YOUR ASSIGNMENT: Repeat all entries below exactly as shown.

[Stored items]

::::::::

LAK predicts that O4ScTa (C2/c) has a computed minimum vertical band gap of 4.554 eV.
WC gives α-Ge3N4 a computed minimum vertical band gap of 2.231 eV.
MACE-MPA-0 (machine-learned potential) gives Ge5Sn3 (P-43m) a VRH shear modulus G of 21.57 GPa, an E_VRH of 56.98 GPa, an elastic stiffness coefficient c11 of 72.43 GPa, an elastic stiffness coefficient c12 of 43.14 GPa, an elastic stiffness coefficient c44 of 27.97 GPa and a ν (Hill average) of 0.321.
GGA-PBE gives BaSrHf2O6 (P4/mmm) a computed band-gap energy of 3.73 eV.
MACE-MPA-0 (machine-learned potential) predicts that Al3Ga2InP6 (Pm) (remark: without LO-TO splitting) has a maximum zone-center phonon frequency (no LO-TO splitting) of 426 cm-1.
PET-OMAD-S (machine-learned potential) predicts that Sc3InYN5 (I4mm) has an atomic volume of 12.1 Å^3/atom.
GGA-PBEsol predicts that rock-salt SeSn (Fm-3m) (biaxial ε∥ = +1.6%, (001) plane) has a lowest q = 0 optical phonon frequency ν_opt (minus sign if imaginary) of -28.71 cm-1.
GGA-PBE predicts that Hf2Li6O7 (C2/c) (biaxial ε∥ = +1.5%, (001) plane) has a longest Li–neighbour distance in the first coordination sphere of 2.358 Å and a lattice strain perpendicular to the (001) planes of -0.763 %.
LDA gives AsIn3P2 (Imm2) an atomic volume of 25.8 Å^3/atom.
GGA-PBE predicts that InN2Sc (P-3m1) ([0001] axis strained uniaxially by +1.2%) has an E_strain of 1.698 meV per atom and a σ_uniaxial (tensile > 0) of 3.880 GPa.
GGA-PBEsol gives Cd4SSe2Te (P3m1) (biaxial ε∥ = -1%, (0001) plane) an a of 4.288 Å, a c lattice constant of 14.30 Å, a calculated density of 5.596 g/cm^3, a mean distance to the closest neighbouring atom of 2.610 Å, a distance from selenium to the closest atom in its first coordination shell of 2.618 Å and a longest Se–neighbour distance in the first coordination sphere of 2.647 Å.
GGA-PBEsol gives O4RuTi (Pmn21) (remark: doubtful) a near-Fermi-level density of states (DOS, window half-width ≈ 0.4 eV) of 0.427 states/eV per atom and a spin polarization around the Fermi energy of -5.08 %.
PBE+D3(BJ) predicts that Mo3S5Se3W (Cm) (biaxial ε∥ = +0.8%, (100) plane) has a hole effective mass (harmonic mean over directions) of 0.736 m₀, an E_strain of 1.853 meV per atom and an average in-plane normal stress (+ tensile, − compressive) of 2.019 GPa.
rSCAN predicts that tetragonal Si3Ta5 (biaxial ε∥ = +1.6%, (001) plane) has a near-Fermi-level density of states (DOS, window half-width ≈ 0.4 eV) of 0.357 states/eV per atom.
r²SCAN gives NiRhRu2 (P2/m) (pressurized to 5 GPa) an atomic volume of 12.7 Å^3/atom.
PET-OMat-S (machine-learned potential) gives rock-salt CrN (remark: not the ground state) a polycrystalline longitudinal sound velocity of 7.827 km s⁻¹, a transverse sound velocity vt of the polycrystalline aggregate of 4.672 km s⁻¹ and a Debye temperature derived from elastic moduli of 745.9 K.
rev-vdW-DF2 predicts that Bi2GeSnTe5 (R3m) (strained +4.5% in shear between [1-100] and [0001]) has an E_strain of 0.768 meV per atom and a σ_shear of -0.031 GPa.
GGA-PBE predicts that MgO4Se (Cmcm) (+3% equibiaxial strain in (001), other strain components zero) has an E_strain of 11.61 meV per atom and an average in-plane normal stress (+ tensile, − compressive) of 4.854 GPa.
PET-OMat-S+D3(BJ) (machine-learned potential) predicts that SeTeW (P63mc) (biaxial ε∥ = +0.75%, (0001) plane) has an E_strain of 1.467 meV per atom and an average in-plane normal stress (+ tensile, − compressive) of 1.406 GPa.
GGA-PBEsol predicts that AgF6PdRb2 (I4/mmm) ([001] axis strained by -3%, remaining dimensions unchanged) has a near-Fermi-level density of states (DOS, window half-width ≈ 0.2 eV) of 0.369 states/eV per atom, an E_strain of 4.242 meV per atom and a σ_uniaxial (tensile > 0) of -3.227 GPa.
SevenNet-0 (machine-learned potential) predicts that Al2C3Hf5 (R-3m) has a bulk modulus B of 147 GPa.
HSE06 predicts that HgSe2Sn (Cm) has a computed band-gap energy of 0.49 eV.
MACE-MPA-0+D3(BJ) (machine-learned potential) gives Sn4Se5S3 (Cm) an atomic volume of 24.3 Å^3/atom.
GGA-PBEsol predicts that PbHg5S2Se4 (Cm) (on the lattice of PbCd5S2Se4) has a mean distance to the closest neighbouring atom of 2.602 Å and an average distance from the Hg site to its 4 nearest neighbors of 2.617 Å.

::::::::

RESPONSE:
LAK predicts that O4ScTa (C2/c) has a computed minimum vertical band gap of 4.554 eV.
WC gives α-Ge3N4 a computed minimum vertical band gap of 2.231 eV.
MACE-MPA-0 (machine-learned potential) gives Ge5Sn3 (P-43m) a VRH shear modulus G of 21.57 GPa, an E_VRH of 56.98 GPa, an elastic stiffness coefficient c11 of 72.43 GPa, an elastic stiffness coefficient c12 of 43.14 GPa, an elastic stiffness coefficient c44 of 27.97 GPa and a ν (Hill average) of 0.321.
GGA-PBE gives BaSrHf2O6 (P4/mmm) a computed band-gap energy of 3.73 eV.
MACE-MPA-0 (machine-learned potential) predicts that Al3Ga2InP6 (Pm) (remark: without LO-TO splitting) has a maximum zone-center phonon frequency (no LO-TO splitting) of 426 cm-1.
PET-OMAD-S (machine-learned potential) predicts that Sc3InYN5 (I4mm) has an atomic volume of 12.1 Å^3/atom.
GGA-PBEsol predicts that rock-salt SeSn (Fm-3m) (biaxial ε∥ = +1.6%, (001) plane) has a lowest q = 0 optical phonon frequency ν_opt (minus sign if imaginary) of -28.71 cm-1.
GGA-PBE predicts that Hf2Li6O7 (C2/c) (biaxial ε∥ = +1.5%, (001) plane) has a longest Li–neighbour distance in the first coordination sphere of 2.358 Å and a lattice strain perpendicular to the (001) planes of -0.763 %.
LDA gives AsIn3P2 (Imm2) an atomic volume of 25.8 Å^3/atom.
GGA-PBE predicts that InN2Sc (P-3m1) ([0001] axis strained uniaxially by +1.2%) has an E_strain of 1.698 meV per atom and a σ_uniaxial (tensile > 0) of 3.880 GPa.
GGA-PBEsol gives Cd4SSe2Te (P3m1) (biaxial ε∥ = -1%, (0001) plane) an a of 4.288 Å, a c lattice constant of 14.30 Å, a calculated density of 5.596 g/cm^3, a mean distance to the closest neighbouring atom of 2.610 Å, a distance from selenium to the closest atom in its first coordination shell of 2.618 Å and a longest Se–neighbour distance in the first coordination sphere of 2.647 Å.
GGA-PBEsol gives O4RuTi (Pmn21) (remark: doubtful) a near-Fermi-level density of states (DOS, window half-width ≈ 0.4 eV) of 0.427 states/eV per atom and a spin polarization around the Fermi energy of -5.08 %.
PBE+D3(BJ) predicts that Mo3S5Se3W (Cm) (biaxial ε∥ = +0.8%, (100) plane) has a hole effective mass (harmonic mean over directions) of 0.736 m₀, an E_strain of 1.853 meV per atom and an average in-plane normal stress (+ tensile, − compressive) of 2.019 GPa.
rSCAN predicts that tetragonal Si3Ta5 (biaxial ε∥ = +1.6%, (001) plane) has a near-Fermi-level density of states (DOS, window half-width ≈ 0.4 eV) of 0.357 states/eV per atom.
r²SCAN gives NiRhRu2 (P2/m) (pressurized to 5 GPa) an atomic volume of 12.7 Å^3/atom.
PET-OMat-S (machine-learned potential) gives rock-salt CrN (remark: not the ground state) a polycrystalline longitudinal sound velocity of 7.827 km s⁻¹, a transverse sound velocity vt of the polycrystalline aggregate of 4.672 km s⁻¹ and a Debye temperature derived from elastic moduli of 745.9 K.
rev-vdW-DF2 predicts that Bi2GeSnTe5 (R3m) (strained +4.5% in shear between [1-100] and [0001]) has an E_strain of 0.768 meV per atom and a σ_shear of -0.031 GPa.
GGA-PBE predicts that MgO4Se (Cmcm) (+3% equibiaxial strain in (001), other strain components zero) has an E_strain of 11.61 meV per atom and an average in-plane normal stress (+ tensile, − compressive) of 4.854 GPa.
PET-OMat-S+D3(BJ) (machine-learned potential) predicts that SeTeW (P63mc) (biaxial ε∥ = +0.75%, (0001) plane) has an E_strain of 1.467 meV per atom and an average in-plane normal stress (+ tensile, − compressive) of 1.406 GPa.
GGA-PBEsol predicts that AgF6PdRb2 (I4/mmm) ([001] axis strained by -3%, remaining dimensions unchanged) has a near-Fermi-level density of states (DOS, window half-width ≈ 0.2 eV) of 0.369 states/eV per atom, an E_strain of 4.242 meV per atom and a σ_uniaxial (tensile > 0) of -3.227 GPa.
SevenNet-0 (machine-learned potential) predicts that Al2C3Hf5 (R-3m) has a bulk modulus B of 147 GPa.
HSE06 predicts that HgSe2Sn (Cm) has a computed band-gap energy of 0.49 eV.
MACE-MPA-0+D3(BJ) (machine-learned potential) gives Sn4Se5S3 (Cm) an atomic volume of 24.3 Å^3/atom.
GGA-PBEsol predicts that PbHg5S2Se4 (Cm) (on the lattice of PbCd5S2Se4) has a mean distance to the closest neighbouring atom of 2.602 Å and an average distance from the Hg site to its 4 nearest neighbors of 2.617 Å.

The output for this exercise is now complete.